— Activity —
Report, from the records below, every line where the word "modulus" appears.

Data to process section start

compound, functional, remark, electron barrier height [eV]
Ge(111)/YB2 interface, ML-r²SCAN with HSE06 band edges, this method failed a lab check, 0.49
GaN(10-10)/PdCoO2 interface, ML-r²SCAN with HSE06 band edges, this method failed a lab check, 1.43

A fitted model's guesses for materials that may not exist (not first-principles results).

Ag2ZnSiS4 (Pmn21), As on S's site
functional: ML-DD-RSH-CAM
remark: further charges may be stable
trap level E_t − E_v (0/-1): 1.5 eV

Hg₉Sc₂Ge₄F₂₄ (P3̄)
functional: ML-r²SCAN
enthalpy of formation: -2.4 eV/atom

cubic Ta₃Al₂C(110)/tetragonal GeO₂(100)
functional: ML-r²SCAN+rVV10
remark: this method failed a lab check
ideal work of separation: 2.9 J/m²

amorphous Si-doped TeO₂ (17 cation % Si)
functional: ML-r²SCAN+rVV10
remark: a learned potential made the glass
material density: 5.2 g/cm3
Estimates, from a fitted model

For each compound: ML-estimated stiffness coefficient C33 [GPa]; ML-estimated thermal conductivity [W/(cm K)]
Ba3Be2V2O10 131 0.0267
Ga1 Na1 Se2 56 0.0162
F6 Mn1 Ru1 (R-3) 64 0.0249
HoFe2B2O 307 0.073
As1 In1 O4 157 0.106
Al1 Se1 32.2 0.143
B2 Ge1 Mo5 397 0.220
Cr0.05Pd0.95 218 0.403
Co1 Dy2 Ge2 In4 142 0.182
KI0.8H2.2F4 28.8 0.0075
Mg4 O15 P2 Ti3 225 0.0327
Ba4 F9 H3 Sn1 60 0.0121
Al2 C1 Ho1 Ni2 232 0.213
Mg0.3Sr0.7O 190 0.0387
Al2 C1 Lu1 Ni2 239 0.207
Bi3 Dy2 O7 163 0.0157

# ML estimates for real and hypothetical materials

KLaVO4 in Cc by ML-r²SCAN and HSE06 → optical dielectric constant 3.7
Mg2(ZrO3)F2 in R3m by ML-r²SCAN → optical dielectric constant 3.0
CsAlF4 in P-62m by ML-HSE → optical dielectric constant 2.0
Sb6As9N25 in C2/c by ML-r²SCAN → optical dielectric constant 6.0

The ML-estimated band gap of GeTe0.4S0.6 is on the order of 1.50 eV.
Using SnN2O3F2? Its ML-estimated band-gap energy is 3.24 eV.
Answer: the room-temperature ML-estimated band gap E_g of Cu6CrSe5Cl is 1.1 electron volts.
Short answer: ML-estimated band gap of CuIn0.39Al0.61Se2 is 1.74 eV.
triclinic Ag2CoH4(SeO5)2 (P-1) is known to have a room-temperature ML-estimated bandgap of 2.83 eV.
Quick answer: NaAs0.75P0.25Se2 has a room-temperature ML-estimated E_g of 1.80 eV.
Using Sn0.35Te0.39Pb0.61Se0.65? Its ML-estimated band gap is 0.14 electron volts.
Tb10Pb6O21 (P-1) / ML-estimated energy gap / 3.07 eV
ML-estimated band gap of F2 at 300 K: 6.19 electronvolts
The ML-estimated fundamental gap of Cu1.82Ni0.18O takes the value 2.3 eV.
Subject: Sr2MgN2 ML-estimated fundamental gap
Hi, the value is 0.47 eV.
Q: What is the ML-estimated fundamental gap of Sc2Tl(PO4)3?
A: 3.3 eV.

Table 1. Selected properties of Ag3SbSe3. ML-estimated formation enthalpy per atom: -0.17 eV atom⁻¹

Table 1. Selected properties of Ti1.8Al1.2BiO7. ML-estimated forbidden gap: 3.5 eV

Table 1. Selected properties of Ge0.1Pb0.9S. ML-estimated forbidden gap: 0.47 eV

Table 1. Selected properties of Zr3Mn2C3N2. ML-estimated Poisson's ratio: 0.26

Table 1. Selected properties of Ag3Fe4O7. ML-estimated forbidden gap: 1.7 eV

Table 1. Selected properties of K2Hg3I8. ML-estimated bulk modulus B: 12.8 gigapascals

Table 1. Selected properties of Co3S3O10. ML-estimated forbidden gap: 3.8 eV

Table 1. Selected properties of Yb5Ga4As4. ML-estimated Debye temperature Θ_D: 220 K

Table 1. Selected properties of SrSb2Tm. ML-estimated lattice component of the thermal conductivity: 1.76 W/(m K)

Table 1. Selected properties of Ba5La2Zn2B4O16. ML-estimated forbidden gap: 4.9 eV

Table 1. Selected properties of GdZnO3. ML-estimated static dielectric constant ε_s: 25.6

Table 1. Selected properties of AlIn4As5. ML-estimated elastic constant C11: 79 gigapascals

Table 1. Selected properties of SrSiAg2Se4. ML-estimated forbidden gap: 1.5 eV

Table 1. Selected properties of SbCNOF4. ML-estimated static dielectric constant ε_s: 8.2

Table 1. Selected properties of PrHCl2. ML-estimated forbidden gap: 4.1 eV

Table 1. Selected properties of Li2Ca2Se3O12. ML-estimated static dielectric constant ε_s: 9.2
* SrLa2Mn2TeO11 (101) in Pnma: ML-RPBE DFT-RPBE adsorption energy E_ads of S 0.12 eV
* In0.75Ga0.25As0.5P0.5/In0.125Al0.75Ga0.125As0.1875Sb0.8125 on GaP0.125Sb0.875(110): ML-HSE06 + SOC (remark: this method failed a lab check) conduction band step from In0.75Ga0.25As0.5P0.5 to In0.125Al0.75Ga0.125As0.1875Sb0.8125 1.12 eV
* Ni3AgSi6 in R-3m: ML-r²SCAN bulk modulus K 152 GPa
* Sr8Pd2Au (11-1) in C2/m: ML-r²SCAN E_vac − EF 2.50 eV
* magnesium boronitride (Mg3BN3) in P4/mmm, interstitial H atom, at the chemical potential limit most favorable to the defect: ML-r2SCAN with HSE06 band edges (remark: further charges may be stable) defect formation enthalpy with the Fermi energy at midgap 0.29 eV
* Sc9HfAl2 in P4/mmm: ML-r²SCAN ωp 1.93 eV
* W(110) coating on RhSi(001): ML-r2SCAN+rVV10 (remark: this method failed a lab check) work of separation W_sep 4.37 J m-2
* amorphous N71B29 oxide: ML-r2SCAN+rVV10 (remark: a learned potential made the glass) E-modulus 38.2 GPa
* DyPdCd2 in Cmcm, (170) surface: ML-r²SCAN E_vac − EF 3.60 eV
* Ba2SiP2 in P2_1/c, missing Si atom: ML-HSE (remark: further charges may be stable) (0/-1) charge transition level above the VBM 0.84 eV
* Sr2DyNbO6 in P21/c, at 300 K: ML-r²SCAN kL (no isotope scattering) 2.75 W m-1 K-1
* Mg2Bi2Pd10O in P-6c2: ML-HSE estimated band-gap energy 0.00 eV
* Si4SeO (010) in P2/c: ML-r2SCAN+rVV10 surface energy γ 0.51 J m-2
* I4/mmm Li2CN2(101)/F-43m CdS(110) heterojunction: ML-r2SCAN+rVV10 with HSE06 band edges valence band step from CdS to Li2CN2 -0.04 eV
* amorphous Sb56Ge20Te24: ML-r2SCAN+rVV10 (remark: a learned potential made the glass) density (d) 5.94 g/cm³
* KSmMnSe3 in Cmcm: ML-r²SCAN bulk modulus K 24.9 GPa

compound, functional, remark, result
Lu₂Ge₂O₇/4H-SiC stack, ML-r2SCAN with hybrid band edges, a learned potential made the glass; this method failed a lab check, conduction band step from 4H-SiC to Lu₂Ge₂O₇ 0.1 eV
Sm₀.₇Al₀.₃O₁.₅/Ge stack, ML-r2SCAN with hybrid band edges, a learned potential made the glass; this method failed a lab check; 4f levels left out, conduction band step from Ge to Sm₀.₇Al₀.₃O₁.₅ 2.7 eV
In₂Zn₂O₅/1L-MoSe₂ stack, ML-r2SCAN with hybrid band edges, a learned potential made the glass; this method failed a lab check, conduction band step from MoSe₂ to In₂Zn₂O₅ -0.9 eV
Hf₀.₉Ho₀.₁O₁.₁₉N₀.₅₁/Si stack, ML-r2SCAN with hybrid band edges, a learned potential made the glass; this method failed a lab check; 4f levels left out, conduction band step from Si to Hf₀.₉Ho₀.₁O₁.₁₉N₀.₅₁ 1.1 eV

Surrogate-model predictions (not simulated directly)

We ran ML-r2SCAN on Pd3Rb2S4 (space group Fmmm) and found that its bulk modulus K is 23.9 GPa. When TlBiSe2 (space group P-3m1) is calculated with ML-r2SCAN+rVV10, the bulk modulus K is 40.4 GPa. We ran ML-r2SCAN on fluorine in palladium at 600 K and found that its free energy of grain boundary segregation is -0.70 eV. We ran ML-PBEsol on Sc3Se2 (space group R-3m) and found that its ΔEf is -1.35 eV per atom.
# Surrogate-model predictions for materials that may not exist

With ML-r2SCAN, we obtain for a-Y–Si–Al–O–N (18.5 at.% Y, 14.2 at.% Si, 6.7 at.% Al, 49 at.% O and 11.5 at.% N) (remark: a learned potential made the glass) an energy of formation of -3.0 eV per atom.

With ML-r²SCAN+D3, we obtain for amorphous Sb56Si17S23Se4 (remark: a learned potential made the glass) an energy of formation of -0.1 eV per atom.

Estimates, from a fitted model

# ML-estimated elastic constant C33 [GPa]; ML-estimated fusion temperature [K]
TmFe2Pt2C = 298, 1700
TmRu2B2 = 303, 2100
rhombohedral Cs3AsSe3 [R3m, #160] = 32.8, 870
TbEuO3 = 235, 2500
Be2PbO4 = 290, 1600
SrBrCl = 56, 1000
LiEu2GaSe4 = 79, 1400
Dy0.98Er0.02 = 77, 1600
Sr0.99Cu0.01O2H2 = 36.0, 1000
Zn0.5Cd0.5 = 57, 590
LaFe3Ni4 = 205, 1400
Sm2Cd3O6 = 199, 1800
tetragonal SnB2Mo5 [I4/mcm, #140] = 371, 2200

Data to process section end

— Solution to this problem —
Table 1. Selected properties of K2Hg3I8. ML-estimated bulk modulus B: 12.8 gigapascals
* Ni3AgSi6 in R-3m: ML-r²SCAN bulk modulus K 152 GPa
* amorphous N71B29 oxide: ML-r2SCAN+rVV10 (remark: a learned potential made the glass) E-modulus 38.2 GPa
* KSmMnSe3 in Cmcm: ML-r²SCAN bulk modulus K 24.9 GPa
We ran ML-r2SCAN on Pd3Rb2S4 (space group Fmmm) and found that its bulk modulus K is 23.9 GPa. When TlBiSe2 (space group P-3m1) is calculated with ML-r2SCAN+rVV10, the bulk modulus K is 40.4 GPa. We ran ML-r2SCAN on fluorine in palladium at 600 K and found that its free energy of grain boundary segregation is -0.70 eV. We ran ML-PBEsol on Sc3Se2 (space group R-3m) and found that its ΔEf is -1.35 eV per atom.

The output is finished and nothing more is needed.